Take the entries below and print only the lines from the one with "Q: What does B2GP-PLYP-D3(BJ)//ωB97X-D3(BJ)" through the one with "Answer: IP_vert 7.35", exactly as they stand, both ends included.

■ Records to use ■
________________________________________

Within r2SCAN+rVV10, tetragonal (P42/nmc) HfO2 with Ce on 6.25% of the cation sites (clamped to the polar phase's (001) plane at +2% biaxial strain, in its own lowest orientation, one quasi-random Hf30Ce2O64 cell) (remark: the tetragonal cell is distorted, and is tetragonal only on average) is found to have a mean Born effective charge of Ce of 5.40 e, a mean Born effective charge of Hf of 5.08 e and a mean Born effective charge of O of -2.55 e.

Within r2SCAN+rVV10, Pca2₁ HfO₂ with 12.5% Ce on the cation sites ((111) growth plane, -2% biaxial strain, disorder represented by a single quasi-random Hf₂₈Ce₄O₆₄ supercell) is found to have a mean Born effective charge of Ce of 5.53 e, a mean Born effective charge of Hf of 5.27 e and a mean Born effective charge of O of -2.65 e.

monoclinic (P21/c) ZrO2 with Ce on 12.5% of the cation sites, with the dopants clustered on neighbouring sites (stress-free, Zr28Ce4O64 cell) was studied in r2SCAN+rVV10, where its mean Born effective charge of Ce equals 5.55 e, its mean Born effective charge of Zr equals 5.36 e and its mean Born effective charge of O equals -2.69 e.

________________________________________

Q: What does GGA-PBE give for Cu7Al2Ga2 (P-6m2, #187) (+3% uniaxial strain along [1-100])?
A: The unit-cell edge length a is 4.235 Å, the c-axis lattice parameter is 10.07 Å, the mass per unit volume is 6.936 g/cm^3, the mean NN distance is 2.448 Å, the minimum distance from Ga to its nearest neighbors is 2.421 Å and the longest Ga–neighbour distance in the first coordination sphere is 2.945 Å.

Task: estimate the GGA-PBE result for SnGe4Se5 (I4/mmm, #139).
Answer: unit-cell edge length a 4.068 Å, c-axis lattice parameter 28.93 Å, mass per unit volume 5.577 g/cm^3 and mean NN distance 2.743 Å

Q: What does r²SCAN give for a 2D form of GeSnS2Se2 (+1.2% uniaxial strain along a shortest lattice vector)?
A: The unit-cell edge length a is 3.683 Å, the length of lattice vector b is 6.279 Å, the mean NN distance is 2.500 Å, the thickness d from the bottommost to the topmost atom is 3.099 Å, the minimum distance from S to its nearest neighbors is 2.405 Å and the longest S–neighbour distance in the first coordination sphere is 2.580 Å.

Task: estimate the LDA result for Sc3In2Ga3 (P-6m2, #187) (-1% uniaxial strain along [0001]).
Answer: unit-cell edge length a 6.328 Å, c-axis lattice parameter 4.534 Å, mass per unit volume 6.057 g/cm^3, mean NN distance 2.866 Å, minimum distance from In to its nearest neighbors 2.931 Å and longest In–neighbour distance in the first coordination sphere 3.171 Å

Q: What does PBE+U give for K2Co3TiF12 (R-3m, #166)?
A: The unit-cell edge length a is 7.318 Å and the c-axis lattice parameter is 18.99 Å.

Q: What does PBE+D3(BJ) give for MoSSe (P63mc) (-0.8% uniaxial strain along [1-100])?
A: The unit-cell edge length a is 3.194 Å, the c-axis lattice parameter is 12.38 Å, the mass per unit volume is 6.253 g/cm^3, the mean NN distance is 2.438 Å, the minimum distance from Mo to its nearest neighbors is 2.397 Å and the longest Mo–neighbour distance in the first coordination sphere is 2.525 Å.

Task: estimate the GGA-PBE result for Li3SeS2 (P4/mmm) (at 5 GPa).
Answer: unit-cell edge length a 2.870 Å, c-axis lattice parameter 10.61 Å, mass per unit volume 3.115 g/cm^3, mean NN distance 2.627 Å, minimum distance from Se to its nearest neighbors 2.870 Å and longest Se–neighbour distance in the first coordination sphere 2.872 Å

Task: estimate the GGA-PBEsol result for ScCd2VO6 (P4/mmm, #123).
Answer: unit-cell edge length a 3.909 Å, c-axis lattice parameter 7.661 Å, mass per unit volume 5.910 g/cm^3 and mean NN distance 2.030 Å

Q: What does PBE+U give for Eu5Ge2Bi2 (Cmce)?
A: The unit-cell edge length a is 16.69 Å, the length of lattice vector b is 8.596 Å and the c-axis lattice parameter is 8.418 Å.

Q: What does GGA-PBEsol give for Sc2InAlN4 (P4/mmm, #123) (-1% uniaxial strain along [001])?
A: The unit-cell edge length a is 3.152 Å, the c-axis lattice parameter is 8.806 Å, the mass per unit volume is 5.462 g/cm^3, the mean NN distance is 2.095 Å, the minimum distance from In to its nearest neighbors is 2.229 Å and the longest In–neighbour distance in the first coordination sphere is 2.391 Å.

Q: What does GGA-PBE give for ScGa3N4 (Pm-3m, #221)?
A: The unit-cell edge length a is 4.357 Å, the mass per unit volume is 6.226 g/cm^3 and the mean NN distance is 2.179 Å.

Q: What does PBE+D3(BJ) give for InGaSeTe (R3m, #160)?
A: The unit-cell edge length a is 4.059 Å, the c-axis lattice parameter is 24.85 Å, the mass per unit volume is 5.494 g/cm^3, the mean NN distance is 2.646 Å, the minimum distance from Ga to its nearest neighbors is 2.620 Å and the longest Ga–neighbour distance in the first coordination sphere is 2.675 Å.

________________________________________

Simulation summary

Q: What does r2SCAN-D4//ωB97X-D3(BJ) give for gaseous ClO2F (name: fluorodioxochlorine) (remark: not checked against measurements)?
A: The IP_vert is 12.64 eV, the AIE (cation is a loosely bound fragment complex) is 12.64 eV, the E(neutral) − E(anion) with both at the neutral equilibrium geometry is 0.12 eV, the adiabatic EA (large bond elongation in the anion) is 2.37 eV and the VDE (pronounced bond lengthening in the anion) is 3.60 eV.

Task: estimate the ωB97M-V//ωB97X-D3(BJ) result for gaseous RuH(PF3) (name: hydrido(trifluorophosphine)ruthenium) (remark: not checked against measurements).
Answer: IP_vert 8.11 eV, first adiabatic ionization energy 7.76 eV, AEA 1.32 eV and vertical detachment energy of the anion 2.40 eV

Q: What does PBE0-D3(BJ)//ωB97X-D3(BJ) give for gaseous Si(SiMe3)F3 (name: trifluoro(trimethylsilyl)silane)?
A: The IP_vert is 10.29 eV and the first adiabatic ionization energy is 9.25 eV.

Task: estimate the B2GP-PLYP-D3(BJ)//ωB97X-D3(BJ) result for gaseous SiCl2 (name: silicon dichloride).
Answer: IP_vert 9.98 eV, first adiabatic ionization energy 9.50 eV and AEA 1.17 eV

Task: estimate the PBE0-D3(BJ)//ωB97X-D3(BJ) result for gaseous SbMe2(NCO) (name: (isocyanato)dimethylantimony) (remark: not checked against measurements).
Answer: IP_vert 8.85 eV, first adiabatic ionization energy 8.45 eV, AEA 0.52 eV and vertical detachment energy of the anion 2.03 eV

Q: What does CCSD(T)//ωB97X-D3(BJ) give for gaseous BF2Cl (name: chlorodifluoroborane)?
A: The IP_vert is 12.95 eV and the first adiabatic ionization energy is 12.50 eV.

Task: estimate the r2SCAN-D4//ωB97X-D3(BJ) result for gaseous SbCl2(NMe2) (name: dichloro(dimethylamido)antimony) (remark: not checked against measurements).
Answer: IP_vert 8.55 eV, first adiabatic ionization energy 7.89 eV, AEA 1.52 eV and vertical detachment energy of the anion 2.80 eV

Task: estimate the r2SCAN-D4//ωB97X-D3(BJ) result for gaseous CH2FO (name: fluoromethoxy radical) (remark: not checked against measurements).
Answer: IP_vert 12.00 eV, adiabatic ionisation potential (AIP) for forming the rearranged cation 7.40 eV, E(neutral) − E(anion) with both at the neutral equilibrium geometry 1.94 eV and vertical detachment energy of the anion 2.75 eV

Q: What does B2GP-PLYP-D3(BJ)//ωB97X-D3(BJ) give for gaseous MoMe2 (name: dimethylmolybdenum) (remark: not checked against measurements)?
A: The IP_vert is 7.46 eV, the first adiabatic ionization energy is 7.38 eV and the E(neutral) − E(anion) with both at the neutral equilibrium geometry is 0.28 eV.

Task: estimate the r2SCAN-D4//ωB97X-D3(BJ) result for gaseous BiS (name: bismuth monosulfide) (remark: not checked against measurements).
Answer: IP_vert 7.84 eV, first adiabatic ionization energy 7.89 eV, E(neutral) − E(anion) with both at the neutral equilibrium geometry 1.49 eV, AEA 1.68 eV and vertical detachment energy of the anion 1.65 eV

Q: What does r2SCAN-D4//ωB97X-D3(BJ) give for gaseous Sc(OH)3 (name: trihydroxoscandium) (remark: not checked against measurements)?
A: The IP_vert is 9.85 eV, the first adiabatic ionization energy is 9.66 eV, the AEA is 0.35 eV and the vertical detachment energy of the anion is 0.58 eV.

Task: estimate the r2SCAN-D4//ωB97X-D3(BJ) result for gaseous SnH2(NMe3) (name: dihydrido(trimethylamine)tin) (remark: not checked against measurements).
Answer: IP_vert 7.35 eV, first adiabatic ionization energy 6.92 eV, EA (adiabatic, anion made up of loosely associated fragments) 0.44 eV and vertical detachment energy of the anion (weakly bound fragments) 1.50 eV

________________________________________

■ Task response ■
Q: What does B2GP-PLYP-D3(BJ)//ωB97X-D3(BJ) give for gaseous MoMe2 (name: dimethylmolybdenum) (remark: not checked against measurements)?
A: The IP_vert is 7.46 eV, the first adiabatic ionization energy is 7.38 eV and the E(neutral) − E(anion) with both at the neutral equilibrium geometry is 0.28 eV.

Task: estimate the r2SCAN-D4//ωB97X-D3(BJ) result for gaseous BiS (name: bismuth monosulfide) (remark: not checked against measurements).
Answer: IP_vert 7.84 eV, first adiabatic ionization energy 7.89 eV, E(neutral) − E(anion) with both at the neutral equilibrium geometry 1.49 eV, AEA 1.68 eV and vertical detachment energy of the anion 1.65 eV

Q: What does r2SCAN-D4//ωB97X-D3(BJ) give for gaseous Sc(OH)3 (name: trihydroxoscandium) (remark: not checked against measurements)?
A: The IP_vert is 9.85 eV, the first adiabatic ionization energy is 9.66 eV, the AEA is 0.35 eV and the vertical detachment energy of the anion is 0.58 eV.

Task: estimate the r2SCAN-D4//ωB97X-D3(BJ) result for gaseous SnH2(NMe3) (name: dihydrido(trimethylamine)tin) (remark: not checked against measurements).
Answer: IP_vert 7.35 eV, first adiabatic ionization energy 6.92 eV, EA (adiabatic, anion made up of loosely associated fragments) 0.44 eV and vertical detachment energy of the anion (weakly bound fragments) 1.50 eV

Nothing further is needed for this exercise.